TASK BRIEF:
A stretch of the entries below is to be set down exactly, running from the line with "ML-r2SCAN | 5.24 |" through the line with "ML-r²SCAN+rVV10 | 5.64 |", both included, and no other line.

Collection entries
=== Section Start ===

Estimates from a network trained on simulations for materials that may not exist.

| Crystal | Space group | Case | Functional | Ionization potential [eV] |
|---|---|---|---|---|
| (001)-oriented ScSBr surface | P21/m | - | ML-r²SCAN+rVV10 | 6.96 |
| (131)-oriented β-V2Pb3O8 surface | - | - | ML-r2SCAN | 6.42 |
| (010)-oriented Ti7Hf2Mg3Li12N18 surface | Cm | - | ML-r2SCAN | 3.91 |
| (0001)-oriented YLaBr2Cl4 surface | R32 | - | ML-r2SCAN | 8.15 |
| zinc hafnium selenide (Zn2HfSe4) | I-42m | (101) facet | ML-r2SCAN | 6.25 |
| (011)-oriented AlMgLiNaBTe5 surface | C2221 | - | ML-r2SCAN | 5.24 |
| HfMo2N4 | Pnnm | (101) surface | ML-r2SCAN | 4.09 |
| (010)-oriented HfSe2I2 surface | C2/m | - | ML-r²SCAN+rVV10 | 5.76 |
| (001)-oriented TiGeO4 surface | I41/a | - | ML-r²SCAN+rVV10 | 8.03 |
| (120)-oriented ZnSiN2 surface | Pna21 | - | ML-r²SCAN+rVV10 | 5.45 |
| ZnAlAsSe | Pmm2 | (201) surface | ML-r²SCAN+rVV10 | 5.64 |
| (100)-oriented Si3P4 surface | P-43m | - | ML-r2SCAN | 5.35 |
| magnesium zinc telluride (MgZn2Te3) | Cmc21 | (100) facet | ML-r²SCAN+rVV10 | 5.83 |
| (001)-oriented Sc2Si2O7 surface | P-1 | - | ML-r2SCAN | 7.51 |
| (001)-oriented VGaSe2O8 surface | P21/c | - | ML-r²SCAN+U+rVV10 | 7.33 |
| strontium silver sulfide (SrAg2S2) | I41/amd | (100) facet | ML-r²SCAN+rVV10 | 5.07 |
| TaI2Br2 | Immm | (011) surface | ML-r²SCAN+rVV10 | 6.07 |
| beryllium mercury telluride (BeHg3Te4) | P-43m | (100) facet | ML-r²SCAN+rVV10 | 5.15 |
| Al4SnC4 | P63mc | (11-21) surface | ML-r2SCAN | 4.33 |
| thallium molybdenum oxide (Tl6MoO12) | R-3 | (0001) facet | ML-r2SCAN | 7.03 |
| (001)-oriented InO4N surface | I-4 | - | ML-r2SCAN | 8.15 |
| ZnZrN2 | I-4m2 | (001) surface | ML-r²SCAN+rVV10 | 4.59 |
| (010)-oriented TaAl2SbO8 surface | Imm2 | - | ML-r²SCAN+rVV10 | 8.01 |
| thallium tin vanadium oxide (TlSnVO5) | Pnma | (010) facet | ML-r2SCAN | 6.76 |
Output of a DFT surrogate.

Formula & Functional & Remark & Conduction band offset E$_{c}$(Al$_{0.5625}$Ga$_{0.4375}$As$_{0.3125}$Sb$_{0.6875}$) − E$_{c}$(GaAs) [eV] \\
\hline
interface of gallium arsenide with Al$_{0.5625}$Ga$_{0.4375}$As$_{0.3125}$Sb$_{0.6875}$ (substrate: InP(001)) & ML-HSE06 + SOC & this method failed a lab check & 0.8 \\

Estimates, from a fitted model

Table. ML-estimated formation enthalpy [eV/atom].
RbScF$_4$ is -3.88
RbBaF$_3$ is -3.64
AsSe$_2$ is -0.11
FeI$_3$ is -0.30
Zn0.51Mn2.49N1.95 is -0.46
Sm$_2$InSbTe$_6$ is -0.93
Mg$_2$Ag (Pnma) is -0.14
Al$_2$Ge$_2$Se$_7$ is -0.65
NaH3F4 is -2.04
Cu$_2$Sn is -0.05
SrSn$_6$ is -0.30
CoIr$_3$ is 0.01
Ni3Te4 is -0.25
P2S3 (R-3c) is -0.24
NiHCl (P4/nmm) is -0.54
Tl$_6$As$_4$S$_9$ is -0.30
# Properties predicted by machine learning (not simulated directly)

- amorphous Sn74Al17Ge9 oxide: ML-r2SCAN with HSE06's shift (remark: a learned potential made the glass; this method failed a lab check) refractive index n at λ = 633 nm 2.00
- melt-quenched amorphous (Ga2O3)0.282(SnO2)0.397(WO3)0.321: ML-r2SCAN with HSE06's shift (remark: a learned potential made the glass; this method failed a lab check) refractive index n at λ = 633 nm 1.95
- melt-quenched amorphous (ZrO2)0.726(Al2O3)0.217(B2O3)0.057: ML-r2SCAN with HSE06's shift (remark: a learned potential made the glass; this method failed a lab check) refractive index n at λ = 633 nm 2.00
- melt-quenched amorphous (SiO2)0.851(In2O3)0.086(Al2O3)0.063: ML-r2SCAN with HSE06's shift (remark: a learned potential made the glass; this method failed a lab check) refractive index n at λ = 633 nm 1.56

Predictions of a model fitted to DFT:

(101) SrCa2GeSe4 surface (space group P2/m), from the bulk band edges by ML-r2SCAN+rVV10 -> valence band maximum below the vacuum level 4.6 eV
amorphous Sb13Se87 by ML-HSE (remark: a learned potential made the glass) -> predicted band gap excluding tail states 1.8 eV
Pd5Co15C4 (space group P4/m) by ML-r²SCAN -> predicted band gap Eg 0.0 eV
melt-quenched amorphous 65.5SrO·14.9Al2O3·19.5SiO2 by ML-HSE (remark: a learned potential made the glass) -> predicted energy gap including band tails 4.7 eV
GaP (space group P63mc), sulfur-for-phosphorus substitution, at the allowed chemical potentials that minimize its formation energy by ML-r2SCAN with HSE06 band edges (remark: further charges may be stable) -> energy of defect formation with the Fermi level at the gap centre 0.5 eV
PaAlO4 (space group I41/amd) by ML-r²SCAN -> predicted band gap Eg 3.1 eV
Mg2Fe2CuPd7 (space group I4/m) by ML-r²SCAN -> plasma energy 4.4 eV
(20-21) TiCl surface (space group P63/mmc) by ML-GGA-PBEsol -> specific surface energy 0.4 J/m^2
KTaO3/LaIn0.25Al0.75O3 heterojunction, (001) orientation, at the in-plane lattice constant of KTa0.25Sb0.75O3 by an ML model of a dielectric-dependent hybrid with spin–orbit coupling (remark: this method failed a lab check) -> hole barrier from KTaO3 into LaAl0.75In0.25O3 -0.1 eV
RbTlO2 (space group R-3m), (10-11) surface, from the bulk band edges by ML-HSE -> valence band maximum below the vacuum level 4.4 eV
(0001) Pt7Ca3B2 surface (space group R-3m) by ML-r²SCAN -> vacuum work function 2.9 eV
Cr2Se (space group P4/nmm) by ML-rev-vdW-DF2 -> E_form -0.1 eV atom⁻¹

{"compound": "α-Co2Si(001)/high-temperature BaSiO3(001)", "method": "ML-r²SCAN+rVV10 with HSE06 band edges", "remark": "this method failed a lab check", "Schottky barrier height for electrons [eV]": 2.14}
{"compound": "orthorhombic HfSi(001)/hexagonal BaNiO3(10-10)", "method": "ML-r²SCAN+rVV10 with HSE06 band edges", "remark": "this method failed a lab check", "Schottky barrier height for electrons [eV]": 0.50}
{"compound": "tetragonal Nb5Si3(110)/cubic ZnSe(110)", "method": "ML-r²SCAN+rVV10 with HSE06 band edges", "remark": "this method failed a lab check", "Schottky barrier height for electrons [eV]": 0.65}
{"compound": "tetragonal YB4(100)/rhombohedral Al2O3(0001)", "method": "ML-r²SCAN+rVV10 with HSE06 band edges", "remark": "this method failed a lab check", "Schottky barrier height for electrons [eV]": 3.89}
{"compound": "P-31m Ta2N(10-10) on P-3m1 La2O2S(0001)", "method": "ML-r²SCAN+rVV10 with HSE06 band edges", "remark": "this method failed a lab check", "Schottky barrier height for electrons [eV]": 0.88}
{"compound": "I4/mcm Ta2Ni(101) on Pmc21 AlInN2(100) [wurtzite (11-20)]", "method": "ML-r²SCAN+rVV10 with HSE06 band edges", "remark": "this method failed a lab check", "Schottky barrier height for electrons [eV]": 0.34}
{"compound": "hexagonal NbN(10-11)/hexagonal WSe2(0001)", "method": "ML-r²SCAN+rVV10 with HSE06 band edges", "remark": "this method failed a lab check", "Schottky barrier height for electrons [eV]": 0.42}
{"compound": "body-centered cubic Na(110)/hexagonal AgCoO2(0001)", "method": "ML-r²SCAN+rVV10 with HSE06 band edges", "remark": "this method failed a lab check", "Schottky barrier height for electrons [eV]": 1.13}
{"compound": "D0a Cu3Al(100)/tetragonal ZnSnAs2(110)", "method": "ML-r²SCAN+rVV10 with HSE06 band edges", "remark": "this method failed a lab check", "Schottky barrier height for electrons [eV]": 0.05}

=== Section End ===

REPLY TO THE TASK:
| (011)-oriented AlMgLiNaBTe5 surface | C2221 | - | ML-r2SCAN | 5.24 |
| HfMo2N4 | Pnnm | (101) surface | ML-r2SCAN | 4.09 |
| (010)-oriented HfSe2I2 surface | C2/m | - | ML-r²SCAN+rVV10 | 5.76 |
| (001)-oriented TiGeO4 surface | I41/a | - | ML-r²SCAN+rVV10 | 8.03 |
| (120)-oriented ZnSiN2 surface | Pna21 | - | ML-r²SCAN+rVV10 | 5.45 |
| ZnAlAsSe | Pmm2 | (201) surface | ML-r²SCAN+rVV10 | 5.64 |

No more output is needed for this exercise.